What you should do: When the line with "Task: estimate the r2SCAN+SOC" appears below, start repeating lines exactly, and keep going through the line with "T nm) 8.5 %"; add nothing outside that span.

──────────────────────────────

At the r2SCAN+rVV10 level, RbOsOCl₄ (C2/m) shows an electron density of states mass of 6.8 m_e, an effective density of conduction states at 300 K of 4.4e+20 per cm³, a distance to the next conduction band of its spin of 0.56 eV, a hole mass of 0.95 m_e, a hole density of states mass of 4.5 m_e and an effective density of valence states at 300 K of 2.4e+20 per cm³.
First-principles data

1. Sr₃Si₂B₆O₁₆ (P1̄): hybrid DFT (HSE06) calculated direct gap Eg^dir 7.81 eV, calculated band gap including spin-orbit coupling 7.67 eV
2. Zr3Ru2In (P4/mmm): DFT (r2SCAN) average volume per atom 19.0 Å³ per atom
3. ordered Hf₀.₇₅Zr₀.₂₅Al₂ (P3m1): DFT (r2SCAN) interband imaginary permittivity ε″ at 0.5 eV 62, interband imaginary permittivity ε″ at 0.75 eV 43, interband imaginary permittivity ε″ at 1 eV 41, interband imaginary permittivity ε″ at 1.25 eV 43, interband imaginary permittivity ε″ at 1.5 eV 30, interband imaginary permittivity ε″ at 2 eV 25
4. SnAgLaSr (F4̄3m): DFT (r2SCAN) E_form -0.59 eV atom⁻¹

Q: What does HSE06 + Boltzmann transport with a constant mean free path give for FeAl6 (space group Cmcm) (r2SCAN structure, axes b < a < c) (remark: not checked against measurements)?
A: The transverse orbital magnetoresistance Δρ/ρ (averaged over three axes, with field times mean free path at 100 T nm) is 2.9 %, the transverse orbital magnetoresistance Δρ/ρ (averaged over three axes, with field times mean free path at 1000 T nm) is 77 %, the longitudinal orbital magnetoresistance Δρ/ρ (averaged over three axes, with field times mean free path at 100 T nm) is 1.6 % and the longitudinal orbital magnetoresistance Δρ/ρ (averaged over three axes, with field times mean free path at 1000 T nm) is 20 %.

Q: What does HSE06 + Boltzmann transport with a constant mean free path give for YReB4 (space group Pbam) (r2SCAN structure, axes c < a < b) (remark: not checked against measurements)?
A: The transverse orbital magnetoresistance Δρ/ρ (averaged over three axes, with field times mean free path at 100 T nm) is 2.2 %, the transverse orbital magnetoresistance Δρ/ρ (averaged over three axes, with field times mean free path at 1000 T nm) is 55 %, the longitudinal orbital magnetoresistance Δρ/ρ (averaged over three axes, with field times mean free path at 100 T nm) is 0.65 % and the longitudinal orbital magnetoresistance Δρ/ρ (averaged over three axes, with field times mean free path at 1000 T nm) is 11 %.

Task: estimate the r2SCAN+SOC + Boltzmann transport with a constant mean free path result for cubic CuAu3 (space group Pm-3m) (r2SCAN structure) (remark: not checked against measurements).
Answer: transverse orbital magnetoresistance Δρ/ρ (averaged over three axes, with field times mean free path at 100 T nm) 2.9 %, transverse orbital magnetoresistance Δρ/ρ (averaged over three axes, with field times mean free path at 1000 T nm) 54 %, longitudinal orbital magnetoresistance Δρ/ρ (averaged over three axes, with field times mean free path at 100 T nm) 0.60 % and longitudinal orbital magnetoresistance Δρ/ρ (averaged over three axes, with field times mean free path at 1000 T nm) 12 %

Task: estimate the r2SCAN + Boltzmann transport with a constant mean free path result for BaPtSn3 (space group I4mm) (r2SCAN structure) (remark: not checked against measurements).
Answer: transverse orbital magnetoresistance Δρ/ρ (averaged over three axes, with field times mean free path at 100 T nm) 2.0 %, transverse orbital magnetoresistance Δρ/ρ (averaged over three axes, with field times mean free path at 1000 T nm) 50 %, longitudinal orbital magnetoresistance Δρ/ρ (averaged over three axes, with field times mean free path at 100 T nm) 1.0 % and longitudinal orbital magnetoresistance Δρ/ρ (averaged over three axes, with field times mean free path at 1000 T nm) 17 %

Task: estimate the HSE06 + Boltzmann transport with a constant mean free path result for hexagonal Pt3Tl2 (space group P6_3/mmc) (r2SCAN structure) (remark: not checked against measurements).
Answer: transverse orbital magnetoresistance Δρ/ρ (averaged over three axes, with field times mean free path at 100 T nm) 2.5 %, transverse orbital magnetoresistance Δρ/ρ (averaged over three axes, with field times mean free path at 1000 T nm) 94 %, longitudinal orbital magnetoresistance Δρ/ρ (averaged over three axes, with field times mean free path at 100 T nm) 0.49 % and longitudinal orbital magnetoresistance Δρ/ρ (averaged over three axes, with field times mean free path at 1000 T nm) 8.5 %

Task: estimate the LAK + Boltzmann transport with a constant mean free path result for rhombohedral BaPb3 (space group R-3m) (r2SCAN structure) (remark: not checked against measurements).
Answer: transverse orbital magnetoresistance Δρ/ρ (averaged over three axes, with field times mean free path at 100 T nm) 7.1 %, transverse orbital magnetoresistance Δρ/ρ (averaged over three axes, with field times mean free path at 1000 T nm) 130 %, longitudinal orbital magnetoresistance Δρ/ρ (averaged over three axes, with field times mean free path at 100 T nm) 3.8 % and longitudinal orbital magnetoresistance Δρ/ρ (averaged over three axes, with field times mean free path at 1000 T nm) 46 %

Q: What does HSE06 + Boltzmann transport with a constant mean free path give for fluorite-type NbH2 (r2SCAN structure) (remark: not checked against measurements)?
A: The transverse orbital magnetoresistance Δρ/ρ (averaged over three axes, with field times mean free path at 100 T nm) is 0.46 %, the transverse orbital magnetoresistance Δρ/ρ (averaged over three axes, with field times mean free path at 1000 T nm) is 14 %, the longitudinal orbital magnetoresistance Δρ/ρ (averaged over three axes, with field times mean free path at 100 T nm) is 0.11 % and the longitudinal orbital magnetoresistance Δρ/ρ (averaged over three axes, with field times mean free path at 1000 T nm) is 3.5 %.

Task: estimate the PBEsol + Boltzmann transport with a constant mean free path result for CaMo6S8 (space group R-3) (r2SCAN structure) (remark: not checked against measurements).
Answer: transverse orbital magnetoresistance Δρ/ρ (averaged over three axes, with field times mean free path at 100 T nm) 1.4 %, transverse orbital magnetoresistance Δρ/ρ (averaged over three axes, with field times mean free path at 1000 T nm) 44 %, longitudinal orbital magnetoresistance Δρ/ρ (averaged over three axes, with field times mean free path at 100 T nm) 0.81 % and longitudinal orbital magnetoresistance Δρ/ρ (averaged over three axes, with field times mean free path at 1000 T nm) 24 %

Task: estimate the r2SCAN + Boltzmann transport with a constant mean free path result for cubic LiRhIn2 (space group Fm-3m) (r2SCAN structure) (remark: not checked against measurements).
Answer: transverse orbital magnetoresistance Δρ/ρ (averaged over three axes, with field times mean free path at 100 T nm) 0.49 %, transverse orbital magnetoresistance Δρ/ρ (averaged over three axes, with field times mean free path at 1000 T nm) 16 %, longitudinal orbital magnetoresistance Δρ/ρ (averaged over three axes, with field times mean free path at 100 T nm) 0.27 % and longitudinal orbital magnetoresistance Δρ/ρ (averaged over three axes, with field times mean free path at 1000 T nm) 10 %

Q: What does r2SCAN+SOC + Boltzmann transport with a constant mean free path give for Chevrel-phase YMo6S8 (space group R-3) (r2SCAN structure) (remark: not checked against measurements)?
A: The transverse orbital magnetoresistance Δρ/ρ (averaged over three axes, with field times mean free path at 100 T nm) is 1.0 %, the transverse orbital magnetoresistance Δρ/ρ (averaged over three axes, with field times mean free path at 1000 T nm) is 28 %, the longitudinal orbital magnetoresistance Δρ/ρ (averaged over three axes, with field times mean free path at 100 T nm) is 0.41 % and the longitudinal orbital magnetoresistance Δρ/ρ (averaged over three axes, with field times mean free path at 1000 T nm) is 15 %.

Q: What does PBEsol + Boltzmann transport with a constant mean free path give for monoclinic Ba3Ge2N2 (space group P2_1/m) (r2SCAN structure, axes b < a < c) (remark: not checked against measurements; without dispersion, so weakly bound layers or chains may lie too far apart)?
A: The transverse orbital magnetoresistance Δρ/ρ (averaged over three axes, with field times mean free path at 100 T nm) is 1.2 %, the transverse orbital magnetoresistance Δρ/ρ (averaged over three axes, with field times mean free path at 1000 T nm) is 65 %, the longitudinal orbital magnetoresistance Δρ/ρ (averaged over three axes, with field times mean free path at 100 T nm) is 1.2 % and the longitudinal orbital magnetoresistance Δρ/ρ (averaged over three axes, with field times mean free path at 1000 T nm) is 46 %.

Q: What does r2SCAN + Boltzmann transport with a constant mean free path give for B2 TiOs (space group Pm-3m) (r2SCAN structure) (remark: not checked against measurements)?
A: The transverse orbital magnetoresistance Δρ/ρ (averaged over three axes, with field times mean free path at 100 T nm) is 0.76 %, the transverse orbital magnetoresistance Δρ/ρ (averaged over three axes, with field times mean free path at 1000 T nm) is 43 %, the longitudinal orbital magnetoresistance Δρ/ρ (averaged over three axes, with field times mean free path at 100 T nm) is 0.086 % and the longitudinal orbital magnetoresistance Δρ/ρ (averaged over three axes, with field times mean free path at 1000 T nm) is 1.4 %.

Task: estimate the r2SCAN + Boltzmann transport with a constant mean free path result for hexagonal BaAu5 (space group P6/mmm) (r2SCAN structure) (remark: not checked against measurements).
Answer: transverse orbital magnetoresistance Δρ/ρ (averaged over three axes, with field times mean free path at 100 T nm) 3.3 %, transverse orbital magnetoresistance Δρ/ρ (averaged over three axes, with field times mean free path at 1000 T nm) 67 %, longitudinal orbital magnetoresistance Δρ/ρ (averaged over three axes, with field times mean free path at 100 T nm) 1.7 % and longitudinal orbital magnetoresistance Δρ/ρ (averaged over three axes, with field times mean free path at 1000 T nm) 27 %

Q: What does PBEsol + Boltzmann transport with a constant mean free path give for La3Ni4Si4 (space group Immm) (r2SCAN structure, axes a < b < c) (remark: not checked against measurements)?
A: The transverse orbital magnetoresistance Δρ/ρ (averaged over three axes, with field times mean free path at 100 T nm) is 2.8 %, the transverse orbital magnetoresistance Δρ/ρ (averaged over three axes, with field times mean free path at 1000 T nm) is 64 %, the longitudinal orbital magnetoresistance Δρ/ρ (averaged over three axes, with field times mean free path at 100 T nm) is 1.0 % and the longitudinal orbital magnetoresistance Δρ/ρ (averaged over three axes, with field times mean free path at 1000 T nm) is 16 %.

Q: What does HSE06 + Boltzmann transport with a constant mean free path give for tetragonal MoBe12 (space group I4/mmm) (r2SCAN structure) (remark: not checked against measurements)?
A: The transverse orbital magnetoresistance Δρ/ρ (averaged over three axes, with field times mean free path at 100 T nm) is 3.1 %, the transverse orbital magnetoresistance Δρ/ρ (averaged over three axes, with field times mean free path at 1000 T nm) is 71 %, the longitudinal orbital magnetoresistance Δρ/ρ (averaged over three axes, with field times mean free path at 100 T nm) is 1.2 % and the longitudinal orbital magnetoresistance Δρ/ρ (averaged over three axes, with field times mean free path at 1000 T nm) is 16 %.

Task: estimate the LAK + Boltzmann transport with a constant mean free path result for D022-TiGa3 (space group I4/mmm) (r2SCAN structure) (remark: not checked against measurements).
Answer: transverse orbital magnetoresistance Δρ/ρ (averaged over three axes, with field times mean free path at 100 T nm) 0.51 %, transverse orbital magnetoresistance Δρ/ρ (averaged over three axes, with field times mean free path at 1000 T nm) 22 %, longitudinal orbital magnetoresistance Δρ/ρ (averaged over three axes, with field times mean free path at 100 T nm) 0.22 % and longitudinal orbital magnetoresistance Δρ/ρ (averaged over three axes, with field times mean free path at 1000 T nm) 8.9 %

──────────────────────────────

Solution to this problem:
Task: estimate the r2SCAN+SOC + Boltzmann transport with a constant mean free path result for cubic CuAu3 (space group Pm-3m) (r2SCAN structure) (remark: not checked against measurements).
Answer: transverse orbital magnetoresistance Δρ/ρ (averaged over three axes, with field times mean free path at 100 T nm) 2.9 %, transverse orbital magnetoresistance Δρ/ρ (averaged over three axes, with field times mean free path at 1000 T nm) 54 %, longitudinal orbital magnetoresistance Δρ/ρ (averaged over three axes, with field times mean free path at 100 T nm) 0.60 % and longitudinal orbital magnetoresistance Δρ/ρ (averaged over three axes, with field times mean free path at 1000 T nm) 12 %

Task: estimate the r2SCAN + Boltzmann transport with a constant mean free path result for BaPtSn3 (space group I4mm) (r2SCAN structure) (remark: not checked against measurements).
Answer: transverse orbital magnetoresistance Δρ/ρ (averaged over three axes, with field times mean free path at 100 T nm) 2.0 %, transverse orbital magnetoresistance Δρ/ρ (averaged over three axes, with field times mean free path at 1000 T nm) 50 %, longitudinal orbital magnetoresistance Δρ/ρ (averaged over three axes, with field times mean free path at 100 T nm) 1.0 % and longitudinal orbital magnetoresistance Δρ/ρ (averaged over three axes, with field times mean free path at 1000 T nm) 17 %

Task: estimate the HSE06 + Boltzmann transport with a constant mean free path result for hexagonal Pt3Tl2 (space group P6_3/mmc) (r2SCAN structure) (remark: not checked against measurements).
Answer: transverse orbital magnetoresistance Δρ/ρ (averaged over three axes, with field times mean free path at 100 T nm) 2.5 %, transverse orbital magnetoresistance Δρ/ρ (averaged over three axes, with field times mean free path at 1000 T nm) 94 %, longitudinal orbital magnetoresistance Δρ/ρ (averaged over three axes, with field times mean free path at 100 T nm) 0.49 % and longitudinal orbital magnetoresistance Δρ/ρ (averaged over three axes, with field times mean free path at 1000 T nm) 8.5 %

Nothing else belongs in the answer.